* TASK BRIEF
All lines from the opening of the entries below through the line containing "barrier 2.05 eV" must be output exactly as they appear, with no other lines.
-------- EXTRACTED INFORMATION
formula & symmetry & functional & remark & alloy formation enthalpy from the C2/m parent compounds TlAlBr$_4$ and InAlBr$_4$ [meV per atom] \\
\hline
TlInAl$_2$Br$_8$ & P$\bar{1}$ & r²SCAN+rVV10 & doubtful: it includes the strain energy of another functional's geometry & 0.185 \\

Calculated properties

Crystal	Case	Method	Remark	Result
otherwise bare Si(001)-(2×1)	reaction BH2* → BH* + H* (decomposition of an adsorbed fragment; the group's H moves to a surface Si atom that is three or more bonds from its site, and its B atom bonds to a surface Si atom that is two bonds from its site) at the two atoms of one dimer (Si-BH2 and Si-H), 2.36 nm² supercell	rev-vdW-DF2//r2SCAN+rVV10	r2SCAN+rVV10 missed its lab check on barriers; a bare dimer is flat rather than buckled in some state; a spin crossing wasn't calculated; a structure isn't fully relaxed; its electronic state is in doubt; the surface rearranged as it relaxed	forward reaction barrier, Ea,fwd 1.80 eV; reverse barrier 2.05 eV
a-SiO2 surface, OH coverage 4.1 nm⁻²	etch step (*O)2SiF(OH) + HF(g) + H2O(g) → (*O)2SiF2 + H2O(g) + H2O(g) (HF replacing OH, with H2O as the proton's relay), initial bond lengths at one Si site: Si–F 1.59 Å, Si–O 1.59, 1.61, 1.63 Å, cell area 1.45 nm²	ωB97M-V//r2SCAN+rVV10 with a CCSD(T) cluster correction	r2SCAN+rVV10 missed its lab check on barriers; one patch of a glass that a learned potential made; one site of one small amorphous model; the products lie above the transition state; the reference surface relaxed to a lower form; the saddle covers only part of the step; the surface is metastable, as it has a lower form	intrinsic barrier from the adsorbed state 0.66 eV; transition-state energy relative to the separated reactants -0.50 eV; overall activation energy with desorption included, taken as the largest climb from any state to a later one 1.00 eV
amorphous TiO2 surface bearing 4.1 OH groups per nm²	reaction C6H6N* + H* → aniline at a full inhibitor layer of aniline (bound by aniline + OH* → C6H6N* + H2O; 2.7 per nm²), surface cell area 1.46 nm²	optB88-vdW//r2SCAN+rVV10	r2SCAN+rVV10 missed its lab check on layers' densities and losses; one patch of a glass that a learned potential made	activation energy (E_act) 0.49 eV; reaction energy ΔE, products in the adsorbed state -0.29 eV; ΔEr (gaseous product desorbed) 1.19 eV; desorption energy of the gaseous by-product 1.47 eV
adsorbate-free TiN(100)	reaction Hf(NEtMe)4 → Hf(NEtMe)3* + NEtMe* (dissociative adsorption), 1.16 nm² supercell	r2SCAN+rVV10	this method missed its lab check on barriers; crowded by its periodic images; its electronic state is in doubt	forward reaction barrier from the adsorbed state 1.04 eV; overall energy barrier (largest rise from any state to a later one) 1.04 eV
otherwise clean Si(001) 2×1 surface with one Ge atom in the nearest equivalent outermost-layer site not bonded to the site	reaction SiH2Cl* → SiH2* + Cl* (decomposition of an adsorbed fragment; the group's Cl moves to a surface Si atom that is three or more bonds from its site, and its Si atom bonds to a surface Si atom that is two bonds from its site) at the two atoms of one dimer (Si-SiH2Cl and Si-Cl), 2.36 nm² supercell	RPBE//r2SCAN+rVV10	r2SCAN+rVV10 missed its lab check on barriers; the path was followed in a higher electronic state	forward reaction barrier, Ea,fwd 0.94 eV; reverse barrier 1.26 eV
amorphous Al2O3 surface bearing 7.2 OH groups per nm²	reaction O-H* + HfCp2Me2 → O-Hf(C5H5)2Me* + CH4 (HfCp2Me2 = bis(cyclopentadienyl)dimethylhafnium), surface cell area 1.11 nm²	r2SCAN+rVV10	this method missed its lab check on barriers; includes a surface proton's move; one patch of a glass that a learned potential made; the slab has a lower form	transition-state energy relative to the adsorbed state 0.28 eV
a-Si3N4 surface bearing 4.3 NH2 groups and 4.3 NH groups per nm²	reaction C2H3O2* + H* → AcOH at a full inhibitor layer of acetic acid (bound by AcOH + NH2* → C2H3O2* + NH3; 4.3 per nm²), surface cell area 1.16 nm²	optB88-vdW//r2SCAN+rVV10	r2SCAN+rVV10 missed its lab check on layers' densities and losses; a higher saddle may lie on the way; its edge-sharing tetrahedra may be unusually reactive; one patch of a glass that a learned potential made; the saddle may be that of another motion; the slab has a lower form	activation energy (E_act) 2.16 eV
hydroxylated monoclinic HfO2(-111), with 2.3 terminal OH and 2.3 bridging OH per nm²	reaction O-H* + Hf(NMe2)4 → O-Hf(NMe2)3* + HNMe2 (first ligand exchange), 1.31 nm² cell	r2SCAN+rVV10	this method missed its lab check on barriers	forward reaction barrier from the adsorbed state 0.04 eV; transition-state energy relative to the separated reactants -3.08 eV; energy barrier of the reverse surface reaction, from adsorbed products 0.33 eV
amorphous InGaZnO4 with 6.9 OH groups per square nanometer	reaction O-SnBr3* + H2O → O-SnBr2(OH)* + HBr (co-reactant's ligand exchange; following O-H* + SnBr4 → O-SnBr3* + HBr; the grafted Sn is bonded to two O of the surface), 1.16 nm² supercell	rev-vdW-DF2//r2SCAN+rVV10	r2SCAN+rVV10 missed its lab check on barriers; a lower path may exist; one patch of a glass that a learned potential made; the barrier may be largely the molecule's release from another site; the saddle may be that of another motion	forward reaction barrier from the adsorbed state 1.65 eV; transition-state energy relative to the separated reactants 0.77 eV; barrier for the back reaction out of an intermediate 0.35 eV; overall reaction barrier, maximum energy rise from any state to a subsequent state, including product desorption 1.96 eV
otherwise uncovered (11-20) surface of GaN	reaction CH3* → CH2* + H* (decomposition of an adsorbed fragment; the group's H moves to a surface N atom that is three or more bonds from its site, and its C atom bonds to a surface Ga atom that is two bonds from its site) at two bonded surface atoms (Ga-CH3 and N-H), 1.14 nm² supercell	r2SCAN+rVV10	this method missed its lab check on barriers; a structure isn't fully relaxed	forward reaction barrier, Ea,fwd 2.26 eV; reverse barrier 0.68 eV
----------------
* OUTPUT
formula & symmetry & functional & remark & alloy formation enthalpy from the C2/m parent compounds TlAlBr$_4$ and InAlBr$_4$ [meV per atom] \\
\hline
TlInAl$_2$Br$_8$ & P$\bar{1}$ & r²SCAN+rVV10 & doubtful: it includes the strain energy of another functional's geometry & 0.185 \\

Calculated properties

Crystal	Case	Method	Remark	Result
otherwise bare Si(001)-(2×1)	reaction BH2* → BH* + H* (decomposition of an adsorbed fragment; the group's H moves to a surface Si atom that is three or more bonds from its site, and its B atom bonds to a surface Si atom that is two bonds from its site) at the two atoms of one dimer (Si-BH2 and Si-H), 2.36 nm² supercell	rev-vdW-DF2//r2SCAN+rVV10	r2SCAN+rVV10 missed its lab check on barriers; a bare dimer is flat rather than buckled in some state; a spin crossing wasn't calculated; a structure isn't fully relaxed; its electronic state is in doubt; the surface rearranged as it relaxed	forward reaction barrier, Ea,fwd 1.80 eV; reverse barrier 2.05 eV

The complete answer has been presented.